[THE TASK]:
In the records that follow, show each line where the word "band" is present.

[DATA IN THIS EXERCISE]:

--- START ---

Computed values

compound, symmetry, functional, remark, result, observed
Pb₃SI₃Br, "P2₁/m, #11", GGA-PBE, -, formation energy -0.7 eV per atom, -
Cd₃CuKS₄, "R3m, #160", HSEsol, -, formation energy -0.8 eV per atom, -
V5Ga4, P63/mcm, GGA-PBE, -, net magnetic moment 0.0 μB per atom, -
KTl4O2I, P21/m, r2SCAN+rVV10, -, formation energy -0.9 eV per atom, -
AuLi₃Na₂S₃, "Cccm, #66", r2SCAN meta-GGA, -, electronic permittivity by r2SCAN 4.24, -
LN, "Cmme, #67", r2SCAN meta-GGA, -, calculated band gap 3.9 eV, "LiNbO3 (R3c): optical gap 3.72 eV (single crystal, nominally pure, congruent composition (Li-deficient), optical transmission edge)"
TiFeN₂, "I4₁/amd, #141", r2SCAN meta-GGA, -, density 5.78 g/cm³; energy above competing phases 63 meV/atom; cohesive energy 5.72 eV/atom; states at Fermi level 0.31 per eV per atom, -
TmTlTe₂, "P6₃/mmc, #194", r2SCAN+rVV10, 4f levels left out, calculated band gap 0.7 eV, -
Ni₄K₂P₃, "Amm2, #38", r2SCAN+rVV10, -, formation energy -0.4 eV per atom, -
GaFeRbAs₂, "I-4m2, #119", r2SCAN meta-GGA, -, formation energy -0.4 eV per atom, -
SnLaSbP, "P4/nmm, #129", GGA-PBE, -, volume 30 Å³ per atom, -
Li₂MnSO₄F₂, "P-1, #2", r2SCAN meta-GGA, -, net magnetic moment 0.0 μB per atom, -
Al₃Co₂(11-20) surface, "P-3m1, #164", r2SCAN meta-GGA, -, surface energy 1.9 J/m², -
FeNaO₃, "Fd-3m, #227", r2SCAN+U, -, formation energy -1.2 eV per atom, -
thallium(I) tetrachlorogallate, "I4₁/a, #88", GGA-PBE, -, calculated band gap 3.9 eV, -
LiV2F6, P42/mnm, r2SCAN meta-GGA, -, formation energy -3.2 eV per atom, -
r2SCAN+rVV10 run on BaNa4Te2 in Pm finished: theoretical density = 3.09 g/cm³, ΔE vs. competing phases = 50 meV/atom, cohesive energy Ec = 2.71 eV/atom, electronic density of states at the Fermi level N(EF) = 0.14 per eV per atom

Computed values

formula & space group & experiment & functional & density [g/cm³] & E$_{hull}$ (compound itself excluded from the hull) [meV/atom] & atomisation energy per atom [eV/atom] \\
\hline
K$_3$B$_6$O$_{10}$Cl & R3m & density = 2.428 g/cm³ (calculated from X-ray cell, X-ray diffraction) & r2SCAN & 2.42 & -13 & 6.03 \\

When L12 lanthanum tristannide (Pm-3m) (relaxed using the r2SCAN functional) is calculated with r²SCAN + SOC + Boltzmann transport with a constant relaxation time (remark: the same calculation in r2SCAN missed its lab check on Hall coefficients for a constant mean free path), the ordinary low-field Hall coefficient RH at 295 K (negative for electrons) is 0.400 ×10⁻¹⁰ m³/C.
We ran LAK + Boltzmann transport with a constant mean free path on beta1-ZnPd (relaxed using the r2SCAN functional) (remark: the same calculation in r2SCAN missed its lab check; the mean Hall coefficient's sign depends on the scattering that is assumed; so anisotropic that a polycrystal's value can lie far from the mean) and found that its ordinary RH (B ∥ a, B → 0, 295 K) is -0.427 ×10⁻¹⁰ m³/C, its ordinary Hall coefficient R0 in the low-field limit (T = 295 K, H ∥ c, negative for electrons) is 0.572 ×10⁻¹⁰ m³/C and its direction-averaged initial slope dρ_H/dB of the ordinary Hall resistivity at 295 K (negative if electron-like) is -0.094 ×10⁻¹⁰ m³/C.
When InHg10Ba3 (Immm) (structure optimized with r2SCAN, axes chosen so that c > b > a) is calculated with PBEsol + Boltzmann transport with a constant mean free path (remark: the same calculation in r2SCAN missed its lab check; a component's sign depends on the scattering that is assumed), the ordinary RH (B ∥ a, B → 0, 295 K) is 0.847 ×10⁻¹⁰ m³/C, the ordinary RH at 295 K (H ∥ b, low-field limit, negative if electron-like) is 1.69 ×10⁻¹⁰ m³/C, the ordinary Hall coefficient R0 in the low-field limit (T = 295 K, H ∥ c, negative for electrons) is -2.60 ×10⁻¹⁰ m³/C and the direction-averaged initial slope dρ_H/dB of the ordinary Hall resistivity at 295 K (negative if electron-like) is -0.023 ×10⁻¹⁰ m³/C.
We ran PBEsol + Boltzmann transport with a constant relaxation time on Sn3Pd (Cmce) (r²SCAN geometry, b < c < a setting) (remark: the same calculation in r2SCAN missed its lab check on Hall coefficients for a constant mean free path) and found that its ordinary RH (B ∥ a, B → 0, 295 K) is -5.52 ×10⁻¹⁰ m³/C, its ordinary RH at 295 K (H ∥ b, low-field limit, negative if electron-like) is 0.849 ×10⁻¹⁰ m³/C, its ordinary Hall coefficient R0 in the low-field limit (T = 295 K, H ∥ c, negative for electrons) is -1.52 ×10⁻¹⁰ m³/C and its direction-averaged initial slope dρ_H/dB of the ordinary Hall resistivity at 295 K (negative if electron-like) is -2.06 ×10⁻¹⁰ m³/C.
We ran LAK + Boltzmann transport with a constant relaxation time on shandite-type Tl2Pd3S2 (relaxed using the r2SCAN functional) (remark: the same calculation in r2SCAN missed its lab check on Hall coefficients for a constant mean free path; a component's sign depends on the scattering that is assumed) and found that its ordinary RH (B ∥ a, B → 0, 295 K) is -4.74 ×10⁻¹⁰ m³/C, its ordinary Hall coefficient R0 in the low-field limit (T = 295 K, H ∥ c, negative for electrons) is -0.210 ×10⁻¹⁰ m³/C and its direction-averaged initial slope dρ_H/dB of the ordinary Hall resistivity at 295 K (negative if electron-like) is -3.23 ×10⁻¹⁰ m³/C.
We ran r²SCAN + Boltzmann transport with electron-phonon scattering on rocksalt scandium antimonide (Fm-3m) (remark: this method missed its lab check on Hall coefficients for a constant mean free path; without dispersion, so weakly bound layers or chains may lie too far apart) and found that its ordinary low-field Hall coefficient RH at 295 K (negative for electrons) is 4.17 ×10⁻¹⁰ m³/C and its 295 K carrier Hall mobility (phonon scattering only) is 25 cm²/(V s).
We ran HSE06 + Boltzmann transport with a constant relaxation time on PdScSi (Pnma) (r²SCAN geometry, b < a < c setting) (remark: the same calculation in r2SCAN missed its lab check on Hall coefficients for a constant mean free path; so anisotropic that a polycrystal's value can lie far from the mean) and found that its ordinary RH (B ∥ a, B → 0, 295 K) is 4.67 ×10⁻¹⁰ m³/C, its ordinary RH at 295 K (H ∥ b, low-field limit, negative if electron-like) is 4.02 ×10⁻¹⁰ m³/C, its ordinary Hall coefficient R0 in the low-field limit (T = 295 K, H ∥ c, negative for electrons) is 4.02 ×10⁻¹⁰ m³/C and its direction-averaged initial slope dρ_H/dB of the ordinary Hall resistivity at 295 K (negative if electron-like) is 4.23 ×10⁻¹⁰ m³/C.
When Zn7Nb6 (R-3m) (relaxed using the r2SCAN functional) is calculated with PBEsol + Boltzmann transport with a constant mean free path (remark: the same calculation in r2SCAN missed its lab check), the ordinary RH (B ∥ a, B → 0, 295 K) is 5.48 ×10⁻¹⁰ m³/C, the ordinary Hall coefficient R0 in the low-field limit (T = 295 K, H ∥ c, negative for electrons) is -21.5 ×10⁻¹⁰ m³/C and the direction-averaged initial slope dρ_H/dB of the ordinary Hall resistivity at 295 K (negative if electron-like) is -3.50 ×10⁻¹⁰ m³/C.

DLPNO-CCSD(T)/CBS//B3LYP-D4 plus ωB97M-V/SMD solvation run on aqueous cleavage of the Si-C bond of Si(OH)3-C≡CH (a cluster model of a low-k film, as made or after a plasma) by HF2⁻, associative pathway, 3 additional explicit waters, etchant concentration 1 mol/L (remark: this method missed its lab check) finished: ΔG of the reactant complex vs. separated reactants (25 °C) = 7.1 kJ mol⁻¹, Gibbs energy of activation Δ‡G for TS1 measured from the isolated reactants (formation of the Si-F bond, 25 °C) = 51.7 kJ mol⁻¹, Gibbs free energy of the first intermediate (adduct) relative to the separated reactants at 25 °C = 23.5 kJ mol⁻¹, Gibbs energy of the second transition state relative to the separated reactants (Si-C breaks, 25 °C) = 60.8 kJ/mol, ΔG(IM2) relative to isolated reactants (bond cleaved, new group on central atom, T = 25 °C) = 35.8 kJ mol⁻¹, ΔG‡ of TS3 (step with 2 H transfers) with respect to the separated reactants at 25 °C = 48.6 kJ mol⁻¹
r2SCAN-D4/SMD//B3LYP-D4 run on Ge–Si bond-breaking reaction in the etching of SiGe by aqueous HF₂⁻ with NH₄⁺, modeled by the GeH₂(SiH₃)-SiH₃ cluster, 1 M pre-complexed etchant, +3 explicit H2O, direct reaction, no adduct formed (remark: this method missed its lab check) finished: ΔG of the reactant complex vs. separated reactants (25 °C) = 25.9 kJ mol⁻¹, ΔG‡ relative to separated reactants (Ge-F forming, Ge-Si breaking, H transfer, 25 °C) = 163.1 kJ mol⁻¹, G_rel of the product complex (25 °C, reference: infinitely separated reactants) = 33.7 kJ mol⁻¹
PBE0-D3(BJ)/SMD//B3LYP-D4 run on reaction of HCl with InCl₂(H₂O)–PH₂ (model compound for InP) that cleaves the In–P linkage in aqueous solution, explicit solvation by 3 extra waters, 1 molar etchant in preassociated form, bond from metal to entering group formed first (remark: this method missed its lab check; includes the metal's uptake of water; the metal may hold too few waters) finished: ΔG of the reactant complex vs. separated reactants (25 °C) = 11.9 kJ mol⁻¹, Gibbs energy of activation Δ‡G for TS1 measured from the isolated reactants (formation of the In-Cl bond, 25 °C) = 23.2 kJ mol⁻¹, relative free energy ΔG of IM1 at 25 °C (bond still intact, new ligand other than water at the metal centre, separated reactants taken as zero) = -22.3 kJ mol⁻¹, ΔG of TS2 vs. separated reactants (H transfer, 25 °C) = 19.3 kJ mol⁻¹, G_rel of intermediate 2 after coordination of a new non-water ligand to the metal and before bond cleavage (25 °C, reference: separated reactants) = -15.4 kJ mol⁻¹, relative Gibbs energy of TS3 (In-P scission, 25 °C, separated reactants = 0) = 4.0 kJ mol⁻¹
ωB97M-V/C-PCM//B3LYP-D4 run on the aqueous oxidation of the Si-Ge bond of SiH2(GeH3)-GeH3 (a cluster model of SiGe) by H2O2 with F⁻, 3 further explicit waters, etchant at 1 mol/L, its parts already together, multistep oxidation (remark: this method missed its lab check) finished: ΔG of the reactant complex vs. separated reactants (25 °C) = 37.5 kJ mol⁻¹, ΔG_TS1 referenced to the separate reactants (Si–O bond making and H transfer, T = 25 °C) = 65.3 kJ mol⁻¹, Gibbs free energy change for forming the intermediate adduct from the separated reactants at 25 °C = 61.8 kJ mol⁻¹, free energy of the second transition state (formation of the Ge-O bond, cleavage of the Si-Ge and O-O bonds and hydrogen transfer) with respect to the isolated reactants at 25 °C = 96.7 kJ mol⁻¹, G_rel of the product complex (25 °C, reference: infinitely separated reactants) = -386.6 kJ mol⁻¹
DFT results

AuCu3-type PuAl3 / hybrid DFT (HSE06) (remark: not the ground state) / mean atomic volume 19.2 Å3/atom
Al1 Ge1 Rh2 Y1 [#129] / SevenNet-0 (machine-learned potential) / mean atomic volume 17.9 Å3/atom
carbon disulfide (CS2) [#60], at 6 GPa / HSE06+D3(BJ) / mean atomic volume 18.5 Å3/atom
strontium aluminum niobate (Sr2AlNbO6) [#123], [001] axis strained uniaxially by -2% / DFT (PBEsol) / mean atomic volume 11.8 Å3/atom
Bi1 Hg2 O6 Sb1 [#148] / DFT (PBEsol) / mean atomic volume 14.0 Å3/atom
α-nitrogen [#205], at 2 GPa / r²SCAN+D3(BJ) (remark: doubtful: the pseudopotential, basis or grid may have caused an error) / mean atomic volume 15.9 Å3/atom
NbRu6Si5 [Cmmm] / HSE03 / mean atomic volume 12.9 Å3/atom
Ca6 Hf1 S8 [#225] / DFT (r2SCAN) / mean atomic volume 24.1 Å3/atom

| crystal | space group | system | functional | result |
|---|---|---|---|---|
| PtCuTe4 | P2/m | neutral tellurium vacancy (V_Te) (next to 1 Cu and 2 Pt), 48 atoms/cell | PBEsol | density of states within about 0.4 eV of the Fermi level 0.517 states/eV per atom |
| Zr5Ru6Al | Immm | neutral Zr vacancy (site 3 of 3), 24-atom cell | r2SCAN | density of states within about 0.4 eV of the Fermi level 0.544 states/eV per atom |
| WCrCo2 | P4/mmm | - | PBEsol | density of states within about 0.4 eV of the Fermi level 0.932 states/eV per atom |
| Nb2WTiSi4 | Pmm2 | substitutional molybdenum impurity at the tungsten site (Mo_W), on 1 of 4 sublattice sites | r2SCAN | density of states within about 0.4 eV of the Fermi level 0.484 states/eV per atom |
| Cu2GeTe3 | P1 | - | PBEsol | density of states within about 0.4 eV of the Fermi level 0.297 states/eV per atom |
| TiCoP | Pnma | - | LDA | density of states within about 0.4 eV of the Fermi level 0.489 states/eV per atom |
| ZrTaIr2Si2 | P2_1/m | substitutional scandium impurity at the tantalum site (Sc_Ta), on 1 of 4 sublattice sites | HSE06 | density of states within about 0.4 eV of the Fermi level 0.351 states/eV per atom |
| NiAlS2 | I-42d | substitutional platinum impurity at the nickel site (Pt_Ni), doped with 25% platinum | optB86b-vdW | density of states within about 0.4 eV of the Fermi level 0.500 states/eV per atom; spin polarisation near the Fermi level -44.14 %; net spin moment of the cell 3.391 μB; largest spin moment on one atom 0.796 μB |
| Mo2V2S7Se | P3m1 | - | rVV10 | density of states within about 0.4 eV of the Fermi level 0.250 states/eV per atom; spin polarisation near the Fermi level -34.89 %; largest spin moment on one atom 0.785 μB |
| V7Ir | I4/mmm | - | r2SCAN | density of states within about 0.4 eV of the Fermi level 0.961 states/eV per atom |
| Pd3In | Pm-3m | Cr substituting for In, 1 in 8 | r2SCAN | density of states within about 0.4 eV of the Fermi level 0.748 states/eV per atom; spin polarisation near the Fermi level 10.66 %; largest spin moment on one atom 3.446 μB |
| Ti3Pd | Pm-3n | - | rev-vdW-DF2 | density of states within about 0.4 eV of the Fermi level 1.336 states/eV per atom |
| Hf4AlC2Sb | P-6m2 | substitutional bismuth impurity at the antimony site (Bi_Sb), on 1 of 4 sublattice sites | PBEsol | density of states within about 0.4 eV of the Fermi level 0.367 states/eV per atom |
| Hf2Zr2Co2In5 | P2/m | neutral zirconium-on-cobalt antisite (Zr_Co), 33 atoms/cell | r2SCAN+rVV10 | density of states within about 0.4 eV of the Fermi level 0.567 states/eV per atom |
| CrNi7 | P-6m2 | substitutional gold impurity at the nickel site (Au_Ni) (site 3 of 3), on 1 of 21 sublattice sites | PBEsol | density of states within about 0.4 eV of the Fermi level 1.758 states/eV per atom; spin polarisation near the Fermi level 4.49 %; net spin moment of the cell 7.35 μB; largest spin moment on one atom 1.437 μB |
| MoSi2C3 | P6_3mc | neutral silicon-on-molybdenum antisite (Si_Mo), 48 atoms/cell | optB88-vdW | density of states within about 0.4 eV of the Fermi level 0.307 states/eV per atom |
| Y2FePt3Si4 | C222 | substitutional lutetium impurity at the yttrium site (Lu_Y), on 1 of 6 sublattice sites | optB88-vdW | density of states within about 0.4 eV of the Fermi level 0.432 states/eV per atom |
| YFePd6 | P4/mmm | substitutional lanthanum impurity at the yttrium site (La_Y), on 1 of 4 sublattice sites | optB88-vdW | density of states within about 0.4 eV of the Fermi level 0.721 states/eV per atom; spin polarisation near the Fermi level -19.34 %; net spin moment of the cell 16.5 μB; largest spin moment on one atom 3.291 μB |
| Pd2Au5Zn | Pbam | Li substituting for Au (site 2 of 3), 5% Li | HISS | density of states within about 0.4 eV of the Fermi level 0.202 states/eV per atom |
| Au5Sn | R32 | Ni substituting for Sn, 1 in 4 | optB86b-vdW | density of states within about 0.4 eV of the Fermi level 0.419 states/eV per atom |
| Ca2Ir4InGe3 | C222 | substitutional cobalt impurity at the iridium site (Co_Ir) (site 1 of 3), on 1 of 12 sublattice sites | HSE06 | density of states within about 0.4 eV of the Fermi level 0.318 states/eV per atom |
| AlB2-type TiB2 | - | substitutional platinum impurity at the titanium site (Pt_Ti), on 1 of 8 sublattice sites | OFR2 | density of states within about 0.4 eV of the Fermi level 0.198 states/eV per atom |
| Ca2Pd3Sb4 | I4/mmm | neutral antimony-on-palladium antisite (Sb_Pd) (site 3 of 3), 36 atoms/cell | r2SCAN | density of states within about 0.4 eV of the Fermi level 0.376 states/eV per atom |
| V2MoCr | Fm-3m | neutral vanadium-on-chromium antisite, 32 atoms/cell | HSE12s | density of states within about 0.4 eV of the Fermi level 0.872 states/eV per atom |
| Ti3Cu3O | Fd-3m | - | LDA | density of states within about 0.4 eV of the Fermi level 0.919 states/eV per atom |
| Hf4AlP | P4/mcc | substitutional yttrium impurity at the hafnium site (Y_Hf), on 1 of 16 sublattice sites | r2SCAN | density of states within about 0.4 eV of the Fermi level 0.628 states/eV per atom |
| FeNbF6 | Fm-3m | neutral fluorine vacancy (V_F), 32 atoms/cell | r2SCAN+rVV10 | density of states within about 0.4 eV of the Fermi level 0.262 states/eV per atom; spin polarisation near the Fermi level -99.94 %; net spin moment of the cell 11 μB; largest spin moment on one atom 3.684 μB |
| Sr2In | P31m | - | HSE06 | density of states within about 0.4 eV of the Fermi level 0.691 states/eV per atom |
| Hf3Zr3TiN7 | I4mm | substitutional phosphorus impurity at the nitrogen site (P_N) (site 5 of 7), doped with 7.14% phosphorus | HISS | density of states within about 0.4 eV of the Fermi level 0.288 states/eV per atom |
| Mg3La3Au2In | P31m | substitutional aluminum impurity at the magnesium site (Al_Mg), on 1 of 9 sublattice sites | PBEsol | density of states within about 0.4 eV of the Fermi level 0.717 states/eV per atom |
| orthorhombic TaIrSi | Pnma | Bi at the Ir position, 1-in-8 replacement | r2SCAN | density of states within about 0.4 eV of the Fermi level 0.397 states/eV per atom |
| NbPt2 | Immm | substitutional sodium impurity at the niobium site (Na_Nb), on 1 of 9 sublattice sites | r2SCAN+SOC | density of states within about 0.4 eV of the Fermi level 0.581 states/eV per atom |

--- END ---

[SOLUTION TO THE PROBLEM]:
LN, "Cmme, #67", r2SCAN meta-GGA, -, calculated band gap 3.9 eV, "LiNbO3 (R3c): optical gap 3.72 eV (single crystal, nominally pure, congruent composition (Li-deficient), optical transmission edge)"
TmTlTe₂, "P6₃/mmc, #194", r2SCAN+rVV10, 4f levels left out, calculated band gap 0.7 eV, -
thallium(I) tetrachlorogallate, "I4₁/a, #88", GGA-PBE, -, calculated band gap 3.9 eV, -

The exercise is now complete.